Retype, word for word, each line between the lines holding "Li -8.566 0.039 -10.368" and "La -4.284 -0.008 -0.004", inclusive, and leave the rest of the data alone.

Stored data entries
>>

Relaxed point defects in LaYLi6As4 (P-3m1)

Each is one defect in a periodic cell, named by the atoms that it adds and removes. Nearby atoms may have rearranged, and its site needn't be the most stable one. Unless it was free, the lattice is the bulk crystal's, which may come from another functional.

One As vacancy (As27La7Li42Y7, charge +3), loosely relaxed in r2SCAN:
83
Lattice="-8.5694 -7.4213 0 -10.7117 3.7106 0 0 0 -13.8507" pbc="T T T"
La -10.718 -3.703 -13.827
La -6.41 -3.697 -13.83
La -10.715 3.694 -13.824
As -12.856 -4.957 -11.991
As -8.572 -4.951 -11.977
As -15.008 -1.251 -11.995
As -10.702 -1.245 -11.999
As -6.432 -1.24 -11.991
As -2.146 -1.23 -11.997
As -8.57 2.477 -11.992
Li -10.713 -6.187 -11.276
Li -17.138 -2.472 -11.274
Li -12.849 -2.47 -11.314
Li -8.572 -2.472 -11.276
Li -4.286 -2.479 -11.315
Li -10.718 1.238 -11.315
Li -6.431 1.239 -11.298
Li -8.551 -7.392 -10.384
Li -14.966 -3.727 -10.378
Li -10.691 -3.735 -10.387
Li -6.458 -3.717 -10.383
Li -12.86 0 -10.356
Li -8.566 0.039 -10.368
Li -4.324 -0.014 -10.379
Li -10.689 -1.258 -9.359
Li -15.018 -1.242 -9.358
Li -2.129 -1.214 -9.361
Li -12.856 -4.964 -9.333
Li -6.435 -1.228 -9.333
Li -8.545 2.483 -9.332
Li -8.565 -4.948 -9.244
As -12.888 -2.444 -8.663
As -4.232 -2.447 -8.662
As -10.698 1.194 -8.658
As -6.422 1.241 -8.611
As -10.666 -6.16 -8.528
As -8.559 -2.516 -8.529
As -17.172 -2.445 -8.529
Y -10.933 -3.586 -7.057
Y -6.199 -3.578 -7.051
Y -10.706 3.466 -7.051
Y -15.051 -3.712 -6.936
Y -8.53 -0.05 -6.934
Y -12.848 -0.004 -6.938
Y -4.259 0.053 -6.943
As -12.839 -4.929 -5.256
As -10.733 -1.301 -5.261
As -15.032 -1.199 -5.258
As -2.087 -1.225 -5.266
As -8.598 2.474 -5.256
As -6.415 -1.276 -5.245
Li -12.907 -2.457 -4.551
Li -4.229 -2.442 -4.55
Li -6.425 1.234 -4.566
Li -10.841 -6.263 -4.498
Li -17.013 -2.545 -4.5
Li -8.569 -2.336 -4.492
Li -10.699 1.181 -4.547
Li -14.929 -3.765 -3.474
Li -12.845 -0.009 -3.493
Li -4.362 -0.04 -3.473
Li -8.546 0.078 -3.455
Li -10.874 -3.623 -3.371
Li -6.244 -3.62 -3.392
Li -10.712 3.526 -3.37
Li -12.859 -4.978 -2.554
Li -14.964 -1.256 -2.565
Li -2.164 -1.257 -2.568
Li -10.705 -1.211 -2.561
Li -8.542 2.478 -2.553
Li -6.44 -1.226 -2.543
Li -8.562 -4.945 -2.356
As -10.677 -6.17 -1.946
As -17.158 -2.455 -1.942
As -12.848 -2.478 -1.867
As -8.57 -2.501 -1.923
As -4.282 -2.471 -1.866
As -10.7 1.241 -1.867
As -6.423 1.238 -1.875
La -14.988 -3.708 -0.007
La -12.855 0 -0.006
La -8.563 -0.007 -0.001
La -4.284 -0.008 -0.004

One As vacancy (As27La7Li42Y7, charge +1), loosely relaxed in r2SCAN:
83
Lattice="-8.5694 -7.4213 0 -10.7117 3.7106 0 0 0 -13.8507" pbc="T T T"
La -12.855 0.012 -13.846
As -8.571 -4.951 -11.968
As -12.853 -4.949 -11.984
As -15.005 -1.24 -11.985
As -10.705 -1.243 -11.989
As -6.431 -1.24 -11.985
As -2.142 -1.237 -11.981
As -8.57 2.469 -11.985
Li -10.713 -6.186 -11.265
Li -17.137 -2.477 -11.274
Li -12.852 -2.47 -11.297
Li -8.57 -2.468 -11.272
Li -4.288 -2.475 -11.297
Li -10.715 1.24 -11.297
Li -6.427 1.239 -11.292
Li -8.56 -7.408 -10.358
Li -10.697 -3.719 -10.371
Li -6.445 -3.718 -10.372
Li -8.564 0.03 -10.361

<<

EXPECTED ANSWER ::
Li -8.566 0.039 -10.368
Li -4.324 -0.014 -10.379
Li -10.689 -1.258 -9.359
Li -15.018 -1.242 -9.358
Li -2.129 -1.214 -9.361
Li -12.856 -4.964 -9.333
Li -6.435 -1.228 -9.333
Li -8.545 2.483 -9.332
Li -8.565 -4.948 -9.244
As -12.888 -2.444 -8.663
As -4.232 -2.447 -8.662
As -10.698 1.194 -8.658
As -6.422 1.241 -8.611
As -10.666 -6.16 -8.528
As -8.559 -2.516 -8.529
As -17.172 -2.445 -8.529
Y -10.933 -3.586 -7.057
Y -6.199 -3.578 -7.051
Y -10.706 3.466 -7.051
Y -15.051 -3.712 -6.936
Y -8.53 -0.05 -6.934
Y -12.848 -0.004 -6.938
Y -4.259 0.053 -6.943
As -12.839 -4.929 -5.256
As -10.733 -1.301 -5.261
As -15.032 -1.199 -5.258
As -2.087 -1.225 -5.266
As -8.598 2.474 -5.256
As -6.415 -1.276 -5.245
Li -12.907 -2.457 -4.551
Li -4.229 -2.442 -4.55
Li -6.425 1.234 -4.566
Li -10.841 -6.263 -4.498
Li -17.013 -2.545 -4.5
Li -8.569 -2.336 -4.492
Li -10.699 1.181 -4.547
Li -14.929 -3.765 -3.474
Li -12.845 -0.009 -3.493
Li -4.362 -0.04 -3.473
Li -8.546 0.078 -3.455
Li -10.874 -3.623 -3.371
Li -6.244 -3.62 -3.392
Li -10.712 3.526 -3.37
Li -12.859 -4.978 -2.554
Li -14.964 -1.256 -2.565
Li -2.164 -1.257 -2.568
Li -10.705 -1.211 -2.561
Li -8.542 2.478 -2.553
Li -6.44 -1.226 -2.543
Li -8.562 -4.945 -2.356
As -10.677 -6.17 -1.946
As -17.158 -2.455 -1.942
As -12.848 -2.478 -1.867
As -8.57 -2.501 -1.923
As -4.282 -2.471 -1.866
As -10.7 1.241 -1.867
As -6.423 1.238 -1.875
La -14.988 -3.708 -0.007
La -12.855 0 -0.006
La -8.563 -0.007 -0.001
La -4.284 -0.008 -0.004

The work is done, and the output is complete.